* Activity:
Show all the lines in the data below that include the word "machine".
START Records provided
triclinic Si3GeN4O2 in P1
functional: GGA-PBEsol
average distance from Si to its 4 nearest neighbors: 1.707 angstrom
PdTa2Te6 (C2/m), neutral Te vacancy (site 1 of 3), 27-atom cell, from the pure elements
functional: PET-OMAD-S (machine-learned potential)
remark: doubtful: it includes the strain energy of another functional's geometry
defect formation enthalpy ΔH<sub>f</sub>: 2.40 eV

YIr3B2 (P6/mmm), N substituting for B, 1 in 12
functional: PBEsol
density of electronic states g(E) within roughly 0.4 eV on either side of the Fermi level: 0.335 states/eV per atom

ordered Mg<sub>0.8</sub>Zn<sub>0.2</sub>Rh (110) surface (P4/mmm, No. 123), 8.7 Å film
functional: rev-vdW-DF2
remark: doubtful: it includes the strain energy of another functional's geometry
surface energy σ: 1.72 J/m^2

Sn3Ge3N8 (Imm2)
functional: SevenNet-l3i5+D3(BJ) (machine-learned potential)
volume: 11.8 A^3/atom

PdAl<sub>3</sub> intermetallic (Pnma, No. 62)
functional: BEEF-vdW
remark: doubtful: it includes the strain energy of another functional's geometry
E<sub>form</sub>: -0.42 eV per atom

AlAs<sub>2</sub>Ga<sub>2</sub>P (C2, No. 5)
functional: DD-r2SCANH
calculated maximum bandgap in the neighbourhood of the Fermi energy: 2.241 eV
calculated ε(lowest unoccupied) − ε(highest occupied): 2.241 eV

Ba<sub>7</sub>YAu<sub>2</sub>Ga<sub>2</sub> intermetallic (I4/mmm, No. 139), close pair
functional: PBEsol
density of electronic states g(E) within roughly 0.4 eV on either side of the Fermi level: 0.980 states/eV per atom

ordered AlAs<sub>0.2</sub>Sb<sub>0.8</sub> (100) surface (Imm2, No. 44), 4.3 Å film
functional: r²SCAN
conduction band minimum below the vacuum level: 3.67 eV

ordered TiPtS<sub>0.5</sub>Se<sub>3.5</sub> (P3m1, No. 156), tellurium substitutional on selenium (Te<sub>Se</sub>) (site 6 of 7), 1 in 21
functional: PET-MAD-S 1.6 (machine-learned potential)
remark: doubtful: it includes the strain energy of another functional's geometry
ΔE<sub>sub</sub>: 0.64 eV

Au<sub>5</sub>Cu<sub>7</sub> intermetallic (C2/m, No. 12), neutral vacancy on the copper sublattice (V<sub>Cu</sub>) (site 4 of 4), 36-atom cell, Au-rich
functional: r²SCAN
defect formation enthalpy ΔH<sub>f</sub>: 0.68 eV

ordered AlSCl<sub>0.5</sub>Br<sub>0.5</sub> (Cm, No. 8), tellurium substitutional on sulfur (Te<sub>S</sub>) (site 2 of 2), 1 in 12
functional: HSE06+D3(BJ)
ΔE<sub>sub</sub>: 1.56 eV

BeCd<sub>2</sub>SeTe<sub>2</sub> (100) surface (I-4m2, No. 119), 8.5 Å film
functional: HSE06
E<sub>vac</sub> − E<sub>VBM</sub>: 5.62 eV

YSi2, (110) film, about 8 Å thick, with La for the outermost Y
functional: HISS+SOC
calculated energy band gap: 0.00 eV

As<sub>2</sub>CuMg<sub>2</sub>O<sub>8</sub> (001) surface (P-1, No. 2), 12.4 Å film
functional: HSE06
largest single-site spin moment (m<sub>max</sub>): 0.765 μ_B

CrMnAs (chromium manganese arsenide) (P4/nmm, No. 129), zinc substitutional on manganese (Zn<sub>Mn</sub>), 1 in 8
functional: PBEsol
ΔE<sub>sub</sub>: 0.61 eV

SrSiAs2 (I-42d)
functional: PBEsol
volume: 24.8 A^3/atom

Computed values

At the r2SCAN+rVV10 on rescaled rev-vdW-DF2 geometries level, Pt-substituted RhAl(110) (one Al replaced in the terminating Al/Rh plane) (remark: the same calculation in rev-vdW-DF2 missed its lab check on pure metals) shows an energy to replace one aluminum atom with platinum using the elemental solids as reservoirs of 2.08 eV and a ΔE_seg (this site minus the equivalent site at 4.3 Å depth) of -0.94 eV.
At the DD-r2SCAN level, Mg on the Hf site next to interstitial H (Mg_Hf–H_i) in monoclinic HfO2 (lowest-energy structure taken separately for each charge) (remark: not checked against measurements) shows a relaxation volume (charge state -1, electron reservoir at the VBM) of 2.0 Å³, a relaxation volume at charge -1, Fermi level at the bottom of the conduction band of 0.8 Å³, a strain derivative of the defect formation energy, dE_f/dε, for biaxial tension in the (001) plane, q = -1, EF at the VBM of -25 meV/% and a first derivative of the defect formation energy with respect to tensile strain, [100] uniaxial stress, q = -1, Fermi level pinned at the top of the valence band of -71 meV/%.
According to HSE06-D3(BJ)//r2SCAN+rVV10, the reaction O-H* + O-Sn(NMe2)3* → (O)2Sn(NMe2)2* + HNMe2 (later ligand exchange; following O-H* + Sn(NMe2)4 → O-Sn(NMe2)3* + HNMe2; the grafted Sn is bonded to one O and one OH of the surface) on hydroxylated (110) face of rutile SnO2 with 4.7 terminal OH and 4.7 bridging OH per nm² (in-plane supercell area 1.29 nm²) (remark: r2SCAN+rVV10 missed its lab check on barriers; a lower path may exist; other bonds change too; sensitive to the slab's thickness) has an Ea,rev (from adsorbed products) of 0.50 eV and an overall barrier height, largest energy difference between any state and a later, higher one, counting desorption of 0.82 eV.
At the r2SCAN+rVV10 level, the reaction HfCl4 → HfCl3* + Cl* at a full inhibitor layer of butanethiol (bound by BuSH → C4H9S* + H*; 2.5 per nm²), less one molecule per cell, on bare TiC(100) (1.21 nm² cell) (remark: not checked against measurements) shows a transition-state energy relative to the separated reactants of -1.70 eV, a surface reaction barrier starting from the adsorbed state of 1.25 eV, a shift of the transition-state energy by the inhibitor, inhibited less uninhibited surface, each at its best site of -0.61 eV and an E(adsorbed products) − E(separated reactants) of -1.77 eV.
At the transition-state theory on r2SCAN+rVV10 level, the reaction Si-O + HCl → Si-Cl + H-O of one molecule with one Si-O bond in fluorine-doped silicate glass (SiOF) with 7 at% F (Si36F8O68 supercell) (one site chosen for a low-lying TS, d(Si–O) = 1.62 Å, ∠Si–O–Si = 131°, 4 O on the attacked Si, 2 Si on the leaving O) (remark: not checked against measurements; the glass is a bond-switching model; rough, as the saddle's unstable mode wasn't resolved; leaves out any barrier to the bond's final parting; a higher saddle may lie on the way; no tunnelling or back reaction) shows a base-10 logarithm of the ZPE-inclusive rate prefactor in s⁻¹ at 25 °C of 11.3, a log₁₀ k (k in s⁻¹, from the reactant complex, 400 °C) of 2.5, a log10(r/s⁻¹) for the per-bond rate r at 400 °C and an equilibrium gas pressure of 1 bar of -1.8, a base-10 logarithm of the ZPE-inclusive rate prefactor in s⁻¹ at 400 °C of 11.4, a log₁₀ k (k in s⁻¹, from the reactant complex, 900 °C) of 6.3 and a log10(r/s⁻¹) for the per-bond rate r at 900 °C and an equilibrium gas pressure of 1 bar of 1.2.
At the r2SCAN+rVV10 level, tetrakis(dimethylamido)hafnium adsorbed on NH-terminated TiN(111) (a full NH monolayer on the sites of the next N layer) (in-plane cell area 0.93 nm²) shows a minimum N(molecule)–H(surface) distance of 2.44 Å and an adsorbate net charge from Bader analysis of 0.02 e.
According to r2SCAN+rVV10, a C atom (in CH3AlCl; bonded to 3 H and Al) of reacted AlMe2Cl (split into CH3AlCl (on Si) and CH3 (on Si)) on bare Si(100) in the p(2×2) buckled-dimer reconstruction (θ = 0.85 nm⁻²) (remark: other products may be lower) has a carbon–hydrogen bond length of 1.09 Å, a carbon–aluminum bond length of 1.95 Å and a Δz above the uppermost heavy atom of the adsorbate-free surface of 2.0 Å.
At the rev-vdW-DF2 level, CH3C(C)N* → CH3CC* + N* on Mo(321) shows a dTS(C-N), breaking bond of 1.78 Å, an absolute value of the transition-state imaginary frequency, frozen slab of 460 1/cm, a net Bader charge on the adsorbate in the activated complex of -2.17 e and a ΔE_ZPE‡ for the forward reaction of -0.07 eV.
According to RPBE//r2SCAN+rVV10, the reaction O-H* + SiH2Me2 → O-SiHMe2* + H2 (first ligand exchange) on amorphous SiO2 surface with 4.1 OH groups per square nanometer (A_cell = 1.45 nm²) (remark: r2SCAN+rVV10 missed its lab check on barriers; one patch of a glass that a learned potential made) has an E_act (adsorbed reactants → TS) of 1.65 eV, a transition-state energy relative to the separated reactants of 1.80 eV, an activation barrier for the reverse reaction, starting from the adsorbed products of 2.39 eV and a largest energy rise from any state to any later state along the reaction coordinate, including product desorption of 1.80 eV.
At the HSE level, oxygen-vacancy–hydrogen complex near the interface of an amorphous HfO2 film on amorphous In3GaZn2O8 (d_int = 0.1 Å (in a-HfO2, from interface #1)) (remark: one site in one model; a lower structure may be missing; the passivant doesn't stay bonded at the defect; includes a wider rearrangement of the stack; not checked against measurements) shows a ΔE of the passivation reaction with H2 molecules as reference, EF = midgap of a-In3GaZn2O8 (ΔE < 0 exothermic) of -2.18 eV.
At the r2SCAN with half a core hole level, an O atom (neighbours Ga at 1.84 Å (which has 4 O), Ga at 1.84 Å (4 O), In at 2.20 Å (6 O)) in amorphous In-Ga-Zn oxide (In:Ga:Zn = 4:2:3) (defect-free, quenched sample 3, 1 eV broadening, energy scale calibrated to ZnO's measured peak) (remark: such values missed their lab check; a learned potential made the glass) shows an E_onset (O K-edge, σ = 0.25 Mb) of 532.83 eV, a center of gravity of the O K-edge absorption from 528 to 548 eV of 538.87 eV, a X-ray absorption peak energy Ep (O K edge, 1st of 3 peaks) of 535.6 eV, an O K-edge photoabsorption peak location (no. 2 of 3) of 537.6 eV and an O K-edge absorption peak energy (3rd of 3 peaks) of 545.3 eV.
According to r2SCAN+rVV10, AlN (wurtzite), Gd content 8.33% of cation sites ((0001) film, in-plane biaxial strain +3%, a single quasi-random Al44Gd4N48 configuration) (remark: not checked against measurements) has a static k value perpendicular to the c-axis at fixed strain of 9.18 and an εzz (static, z ∥ c) at constant strain of 11.11.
END Records provided
* Written answer:
functional: PET-OMAD-S (machine-learned potential)
functional: SevenNet-l3i5+D3(BJ) (machine-learned potential)
functional: PET-MAD-S 1.6 (machine-learned potential)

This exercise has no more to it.